§ **Task item**: Print all of the data exactly, with no line missing.

§ **Data block**:
::::::::
crystal & system & functional & remark & IR intensity per cell with the field normal to the surface [km/mol] \\
\hline
dimerized Si(100)-(2×1) slab with one Si–NH$_2$ and one Si–H bond per dimer (all Si–NH$_2$ on the same side of the row) & band of the scissor of NH2 bonded to Si (3 modes per cell) at the reacting site before the step N-H* + SiMe3(NMe2) → N-SiMe3* + HNMe2, cell area 1.2 nm² & r²SCAN+rVV10 & not checked against measurements; this method's intensities are noisy on Si and Ge, and weak ones by twofold or more & 37 \\
amorphous SiO$_2$ with 4.1 OH/nm² & band of the antisymmetric Hf-Cl stretch of Cl bonded to Hf (mixed with the torsion of OH bonded to Si; one mode per cell) at the reacting site after the step O-H* + HfCl4 → O-HfCl3* + HCl, cell area 1.5 nm² & r²SCAN+rVV10 & not checked against measurements; one small patch, and a learned potential made the glass; the product may have lower forms; less sure, as it couples to atoms that were held & 0.5 \\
::::::::
§ **Task output**:
crystal & system & functional & remark & IR intensity per cell with the field normal to the surface [km/mol] \\
\hline
dimerized Si(100)-(2×1) slab with one Si–NH$_2$ and one Si–H bond per dimer (all Si–NH$_2$ on the same side of the row) & band of the scissor of NH2 bonded to Si (3 modes per cell) at the reacting site before the step N-H* + SiMe3(NMe2) → N-SiMe3* + HNMe2, cell area 1.2 nm² & r²SCAN+rVV10 & not checked against measurements; this method's intensities are noisy on Si and Ge, and weak ones by twofold or more & 37 \\
amorphous SiO$_2$ with 4.1 OH/nm² & band of the antisymmetric Hf-Cl stretch of Cl bonded to Hf (mixed with the torsion of OH bonded to Si; one mode per cell) at the reacting site after the step O-H* + HfCl4 → O-HfCl3* + HCl, cell area 1.5 nm² & r²SCAN+rVV10 & not checked against measurements; one small patch, and a learned potential made the glass; the product may have lower forms; less sure, as it couples to atoms that were held & 0.5 \\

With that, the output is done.